Task prompt: The data must be copied over exactly and in full.

Data supplied:

Start of Block

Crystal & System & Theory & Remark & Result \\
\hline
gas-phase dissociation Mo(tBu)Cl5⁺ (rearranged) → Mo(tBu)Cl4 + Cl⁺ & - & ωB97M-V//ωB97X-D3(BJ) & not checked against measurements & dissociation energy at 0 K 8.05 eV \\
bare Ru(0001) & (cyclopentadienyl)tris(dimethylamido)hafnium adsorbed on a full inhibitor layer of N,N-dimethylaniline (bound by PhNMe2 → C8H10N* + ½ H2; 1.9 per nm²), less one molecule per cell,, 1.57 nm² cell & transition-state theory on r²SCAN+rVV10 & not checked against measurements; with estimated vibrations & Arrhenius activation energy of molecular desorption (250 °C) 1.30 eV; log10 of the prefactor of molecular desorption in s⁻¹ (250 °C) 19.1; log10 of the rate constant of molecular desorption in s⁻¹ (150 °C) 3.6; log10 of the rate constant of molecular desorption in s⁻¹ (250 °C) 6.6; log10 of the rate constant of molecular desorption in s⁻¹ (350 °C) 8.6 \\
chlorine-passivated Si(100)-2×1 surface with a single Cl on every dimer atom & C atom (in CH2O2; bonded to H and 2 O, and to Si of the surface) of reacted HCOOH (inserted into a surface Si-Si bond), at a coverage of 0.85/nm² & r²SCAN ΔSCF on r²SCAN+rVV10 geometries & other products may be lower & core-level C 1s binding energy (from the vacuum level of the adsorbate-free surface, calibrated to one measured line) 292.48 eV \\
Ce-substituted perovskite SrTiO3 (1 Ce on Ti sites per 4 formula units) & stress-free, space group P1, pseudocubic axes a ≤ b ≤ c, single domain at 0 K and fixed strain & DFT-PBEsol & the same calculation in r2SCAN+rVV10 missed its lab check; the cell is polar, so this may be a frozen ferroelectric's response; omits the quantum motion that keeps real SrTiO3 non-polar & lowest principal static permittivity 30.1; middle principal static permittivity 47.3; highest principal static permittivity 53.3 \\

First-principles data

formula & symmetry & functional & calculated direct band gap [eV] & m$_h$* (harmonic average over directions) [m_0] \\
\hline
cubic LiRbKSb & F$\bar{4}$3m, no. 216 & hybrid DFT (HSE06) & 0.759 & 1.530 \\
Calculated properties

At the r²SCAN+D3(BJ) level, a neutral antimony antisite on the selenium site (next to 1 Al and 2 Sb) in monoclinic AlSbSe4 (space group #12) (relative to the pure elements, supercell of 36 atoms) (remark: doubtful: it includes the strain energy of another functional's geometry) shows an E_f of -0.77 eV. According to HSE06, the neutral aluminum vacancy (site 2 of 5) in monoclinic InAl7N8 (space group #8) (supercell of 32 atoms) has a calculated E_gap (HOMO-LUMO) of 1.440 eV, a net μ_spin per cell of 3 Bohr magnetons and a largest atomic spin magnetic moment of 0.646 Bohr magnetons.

End of Block

Output for this exercise:
Crystal & System & Theory & Remark & Result \\
\hline
gas-phase dissociation Mo(tBu)Cl5⁺ (rearranged) → Mo(tBu)Cl4 + Cl⁺ & - & ωB97M-V//ωB97X-D3(BJ) & not checked against measurements & dissociation energy at 0 K 8.05 eV \\
bare Ru(0001) & (cyclopentadienyl)tris(dimethylamido)hafnium adsorbed on a full inhibitor layer of N,N-dimethylaniline (bound by PhNMe2 → C8H10N* + ½ H2; 1.9 per nm²), less one molecule per cell,, 1.57 nm² cell & transition-state theory on r²SCAN+rVV10 & not checked against measurements; with estimated vibrations & Arrhenius activation energy of molecular desorption (250 °C) 1.30 eV; log10 of the prefactor of molecular desorption in s⁻¹ (250 °C) 19.1; log10 of the rate constant of molecular desorption in s⁻¹ (150 °C) 3.6; log10 of the rate constant of molecular desorption in s⁻¹ (250 °C) 6.6; log10 of the rate constant of molecular desorption in s⁻¹ (350 °C) 8.6 \\
chlorine-passivated Si(100)-2×1 surface with a single Cl on every dimer atom & C atom (in CH2O2; bonded to H and 2 O, and to Si of the surface) of reacted HCOOH (inserted into a surface Si-Si bond), at a coverage of 0.85/nm² & r²SCAN ΔSCF on r²SCAN+rVV10 geometries & other products may be lower & core-level C 1s binding energy (from the vacuum level of the adsorbate-free surface, calibrated to one measured line) 292.48 eV \\
Ce-substituted perovskite SrTiO3 (1 Ce on Ti sites per 4 formula units) & stress-free, space group P1, pseudocubic axes a ≤ b ≤ c, single domain at 0 K and fixed strain & DFT-PBEsol & the same calculation in r2SCAN+rVV10 missed its lab check; the cell is polar, so this may be a frozen ferroelectric's response; omits the quantum motion that keeps real SrTiO3 non-polar & lowest principal static permittivity 30.1; middle principal static permittivity 47.3; highest principal static permittivity 53.3 \\

First-principles data

formula & symmetry & functional & calculated direct band gap [eV] & m$_h$* (harmonic average over directions) [m_0] \\
\hline
cubic LiRbKSb & F$\bar{4}$3m, no. 216 & hybrid DFT (HSE06) & 0.759 & 1.530 \\
Calculated properties

At the r²SCAN+D3(BJ) level, a neutral antimony antisite on the selenium site (next to 1 Al and 2 Sb) in monoclinic AlSbSe4 (space group #12) (relative to the pure elements, supercell of 36 atoms) (remark: doubtful: it includes the strain energy of another functional's geometry) shows an E_f of -0.77 eV. According to HSE06, the neutral aluminum vacancy (site 2 of 5) in monoclinic InAl7N8 (space group #8) (supercell of 32 atoms) has a calculated E_gap (HOMO-LUMO) of 1.440 eV, a net μ_spin per cell of 3 Bohr magnetons and a largest atomic spin magnetic moment of 0.646 Bohr magnetons.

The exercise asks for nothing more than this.